● Instructions to follow:
Here is a block of records. Copy every one of them exactly.

● Source records:
F -6.753 6.742 1.354
F -9.487 9.425 1.38
F -12.169 9.459 1.352
F -12.169 12.161 1.354
Ca -8.102 0.003 2.705
Ca -2.705 -0.003 2.699
Ca -10.806 2.702 2.7
Ca -5.404 2.701 2.703
Ca -13.508 5.404 2.698
Ca -8.105 5.399 2.704
Ca -10.814 8.098 2.708
Ca -13.513 10.809 2.703
F -12.155 1.347 4.049
F -14.858 4.057 4.042
F -12.156 4.051 4.05
F -14.858 6.758 4.041
F -6.755 -1.35 4.051
F -4.053 -1.349 4.052
F -9.455 1.35 4.052
F -6.754 1.352 4.054
F -4.055 1.354 4.056
F -9.457 4.05 4.052
F -6.757 4.052 4.054
F -4.064 4.054 4.056
F -12.159 6.751 4.054
F -9.456 6.752 4.054
F -6.755 6.753 4.056
F -14.86 9.459 4.052
F -12.157 9.46 4.052
F -9.458 9.453 4.065
F -14.86 12.161 4.053
F -12.16 12.16 4.056
F -14.861 14.861 4.054
Ca -8.106 -2.701 5.404
Ca -10.806 -0.002 5.404
Ca -5.404 0.001 5.403
Ca -13.502 2.695 5.397
Ca -8.106 2.702 5.404
Ca -16.201 5.413 5.384
Ca -10.803 5.402 5.402
Ca -5.408 5.405 5.406
Ca -13.502 8.113 5.398
Ca -8.106 8.103 5.408
Ca -16.211 10.812 5.402
Ca -10.808 10.807 5.408
F -14.831 4.022 6.724
F -17.592 6.783 6.724
F -14.829 6.785 6.726
F -6.755 -4.051 6.751
F -9.456 -1.351 6.752
F -6.754 -1.35 6.75
F -12.156 1.348 6.753
F -9.457 1.351 6.752
F -6.757 1.352 6.754
F -12.147 4.05 6.752
F -9.453 4.052 6.754
F -6.758 4.053 6.755
F -12.147 6.751 6.754
F -9.453 6.753 6.755
F -6.754 6.755 6.757
F -17.563 9.468 6.751
F -14.863 9.467 6.753
F -12.158 9.455 6.756
F -9.457 9.456 6.759
F -17.562 12.163 6.754
F -14.86 12.161 6.755
H -16.418 5.196 7.898
Ca -8.105 0.002 8.101
Ca -10.803 2.7 8.104
Ca -13.489 5.395 8.097
Ca -8.105 5.404 8.106
Ca -16.22 8.125 8.096
Ca -10.806 8.105 8.106
Ca -18.914 10.812 8.106
H -16.003 5.611 8.313
F -9.454 -1.349 9.446
F -12.159 1.352 9.453
F -9.456 1.352 9.454
F -14.829 4.024 9.487
F -12.147 4.052 9.453
F -9.453 4.054 9.455
F -17.59 6.785 9.487
F -14.844 6.77 9.472
F -12.156 6.751 9.453
F -9.457 6.754 9.455
F -20.265 9.459 9.458
F -17.563 9.467 9.453
F -14.863 9.457 9.453
Ca -10.814 0.006 10.799
Ca -13.502 2.696 10.815
Ca -16.22 5.394 10.827
Ca -10.806 5.404 10.807
Ca -18.92 8.112 10.814
F -12.157 1.35 12.162
F -14.863 4.051 12.169
F -12.158 4.054 12.157
F -17.563 6.751 12.169
F -14.863 6.751 12.159
F -14.86 4.053 14.863

A periodic cell (Ca40F80H2, charge +2), relaxed in r2SCAN:
122
Lattice="-5.4383 8.1575 8.1575 -8.1575 8.1575 -5.4383 -8.1575 -5.4383 8.1575" pbc="T T T"
F -6.798 6.811 -4.084
Ca -8.15 5.449 -2.725
F -6.763 4.09 -1.364
F -4.046 4.132 -1.38
F -9.526 6.799 -1.363
F -6.827 6.813 -1.355
F -9.549 9.518 -1.361
Ca -2.769 2.672 0.03
Ca -8.108 2.767 -0.03
Ca -5.472 5.449 0.021
Ca -10.87 5.461 -0.02
Ca -8.189 8.152 -0.001
Ca -10.907 10.862 -0.018
F -4.108 4.056 1.344
F -12.307 4.171 1.321
F -6.831 1.307 1.38
F -4.114 1.349 1.364
F -1.398 1.357 1.355
F -14.884 3.987 1.398
F -9.562 4.037 1.369
F -6.821 4.067 1.37
F -12.265 6.819 1.383
F -9.536 6.781 1.37
F -6.819 6.787 1.362
F -12.246 9.519 1.369
F -9.534 9.512 1.362
F -12.227 12.235 1.351
H -9.595 1.287 2.573
Ca -2.727 -0.01 2.725
Ca -5.454 2.715 2.727
Ca -11.105 2.985 2.719
Ca -8.177 5.439 2.727
Ca -10.887 8.157 2.734
Ca -13.566 10.893 2.737
Ca -13.603 16.293 2.739
Ca -13.647 5.514 2.753
F -9.631 1.273 3.737
F -6.726 -1.503 4.104
F -4.079 -1.371 4.084
F -6.876 1.298 4.117
F -4.134 1.342 4.081
F -12.308 1.504 4.053
F -9.578 4.016 4.098
F -15.012 4.118 4.077
F -6.825 4.066 4.078
F -4.096 4.059 4.058
F -12.327 4.193 4.116
F -14.979 6.844 4.114
F -12.247 6.839 4.104
F -9.518 6.785 4.088
F -6.797 6.812 4.069
F -14.932 9.526 4.122
F -12.22 9.538 4.099
F -9.49 9.531 4.079
F -14.924 12.237 4.08
F -12.181 12.255 4.076
F -14.947 14.955 4.082
F -9.403 -1.272 4.42
Ca -11.158 0.199 5.424
Ca -16.354 5.444 5.43
Ca -5.428 5.439 5.423
Ca -8.139 8.158 5.431
Ca -16.276 10.872 5.446
Ca -10.862 10.881 5.431
Ca -5.419 -0.007 5.475
Ca -13.699 2.796 5.463
Ca -8.12 2.773 5.476
Ca -10.882 5.476 5.476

● Solution:
F -6.753 6.742 1.354
F -9.487 9.425 1.38
F -12.169 9.459 1.352
F -12.169 12.161 1.354
Ca -8.102 0.003 2.705
Ca -2.705 -0.003 2.699
Ca -10.806 2.702 2.7
Ca -5.404 2.701 2.703
Ca -13.508 5.404 2.698
Ca -8.105 5.399 2.704
Ca -10.814 8.098 2.708
Ca -13.513 10.809 2.703
F -12.155 1.347 4.049
F -14.858 4.057 4.042
F -12.156 4.051 4.05
F -14.858 6.758 4.041
F -6.755 -1.35 4.051
F -4.053 -1.349 4.052
F -9.455 1.35 4.052
F -6.754 1.352 4.054
F -4.055 1.354 4.056
F -9.457 4.05 4.052
F -6.757 4.052 4.054
F -4.064 4.054 4.056
F -12.159 6.751 4.054
F -9.456 6.752 4.054
F -6.755 6.753 4.056
F -14.86 9.459 4.052
F -12.157 9.46 4.052
F -9.458 9.453 4.065
F -14.86 12.161 4.053
F -12.16 12.16 4.056
F -14.861 14.861 4.054
Ca -8.106 -2.701 5.404
Ca -10.806 -0.002 5.404
Ca -5.404 0.001 5.403
Ca -13.502 2.695 5.397
Ca -8.106 2.702 5.404
Ca -16.201 5.413 5.384
Ca -10.803 5.402 5.402
Ca -5.408 5.405 5.406
Ca -13.502 8.113 5.398
Ca -8.106 8.103 5.408
Ca -16.211 10.812 5.402
Ca -10.808 10.807 5.408
F -14.831 4.022 6.724
F -17.592 6.783 6.724
F -14.829 6.785 6.726
F -6.755 -4.051 6.751
F -9.456 -1.351 6.752
F -6.754 -1.35 6.75
F -12.156 1.348 6.753
F -9.457 1.351 6.752
F -6.757 1.352 6.754
F -12.147 4.05 6.752
F -9.453 4.052 6.754
F -6.758 4.053 6.755
F -12.147 6.751 6.754
F -9.453 6.753 6.755
F -6.754 6.755 6.757
F -17.563 9.468 6.751
F -14.863 9.467 6.753
F -12.158 9.455 6.756
F -9.457 9.456 6.759
F -17.562 12.163 6.754
F -14.86 12.161 6.755
H -16.418 5.196 7.898
Ca -8.105 0.002 8.101
Ca -10.803 2.7 8.104
Ca -13.489 5.395 8.097
Ca -8.105 5.404 8.106
Ca -16.22 8.125 8.096
Ca -10.806 8.105 8.106
Ca -18.914 10.812 8.106
H -16.003 5.611 8.313
F -9.454 -1.349 9.446
F -12.159 1.352 9.453
F -9.456 1.352 9.454
F -14.829 4.024 9.487
F -12.147 4.052 9.453
F -9.453 4.054 9.455
F -17.59 6.785 9.487
F -14.844 6.77 9.472
F -12.156 6.751 9.453
F -9.457 6.754 9.455
F -20.265 9.459 9.458
F -17.563 9.467 9.453
F -14.863 9.457 9.453
Ca -10.814 0.006 10.799
Ca -13.502 2.696 10.815
Ca -16.22 5.394 10.827
Ca -10.806 5.404 10.807
Ca -18.92 8.112 10.814
F -12.157 1.35 12.162
F -14.863 4.051 12.169
F -12.158 4.054 12.157
F -17.563 6.751 12.169
F -14.863 6.751 12.159
F -14.86 4.053 14.863

A periodic cell (Ca40F80H2, charge +2), relaxed in r2SCAN:
122
Lattice="-5.4383 8.1575 8.1575 -8.1575 8.1575 -5.4383 -8.1575 -5.4383 8.1575" pbc="T T T"
F -6.798 6.811 -4.084
Ca -8.15 5.449 -2.725
F -6.763 4.09 -1.364
F -4.046 4.132 -1.38
F -9.526 6.799 -1.363
F -6.827 6.813 -1.355
F -9.549 9.518 -1.361
Ca -2.769 2.672 0.03
Ca -8.108 2.767 -0.03
Ca -5.472 5.449 0.021
Ca -10.87 5.461 -0.02
Ca -8.189 8.152 -0.001
Ca -10.907 10.862 -0.018
F -4.108 4.056 1.344
F -12.307 4.171 1.321
F -6.831 1.307 1.38
F -4.114 1.349 1.364
F -1.398 1.357 1.355
F -14.884 3.987 1.398
F -9.562 4.037 1.369
F -6.821 4.067 1.37
F -12.265 6.819 1.383
F -9.536 6.781 1.37
F -6.819 6.787 1.362
F -12.246 9.519 1.369
F -9.534 9.512 1.362
F -12.227 12.235 1.351
H -9.595 1.287 2.573
Ca -2.727 -0.01 2.725
Ca -5.454 2.715 2.727
Ca -11.105 2.985 2.719
Ca -8.177 5.439 2.727
Ca -10.887 8.157 2.734
Ca -13.566 10.893 2.737
Ca -13.603 16.293 2.739
Ca -13.647 5.514 2.753
F -9.631 1.273 3.737
F -6.726 -1.503 4.104
F -4.079 -1.371 4.084
F -6.876 1.298 4.117
F -4.134 1.342 4.081
F -12.308 1.504 4.053
F -9.578 4.016 4.098
F -15.012 4.118 4.077
F -6.825 4.066 4.078
F -4.096 4.059 4.058
F -12.327 4.193 4.116
F -14.979 6.844 4.114
F -12.247 6.839 4.104
F -9.518 6.785 4.088
F -6.797 6.812 4.069
F -14.932 9.526 4.122
F -12.22 9.538 4.099
F -9.49 9.531 4.079
F -14.924 12.237 4.08
F -12.181 12.255 4.076
F -14.947 14.955 4.082
F -9.403 -1.272 4.42
Ca -11.158 0.199 5.424
Ca -16.354 5.444 5.43
Ca -5.428 5.439 5.423
Ca -8.139 8.158 5.431
Ca -16.276 10.872 5.446
Ca -10.862 10.881 5.431
Ca -5.419 -0.007 5.475
Ca -13.699 2.796 5.463
Ca -8.12 2.773 5.476
Ca -10.882 5.476 5.476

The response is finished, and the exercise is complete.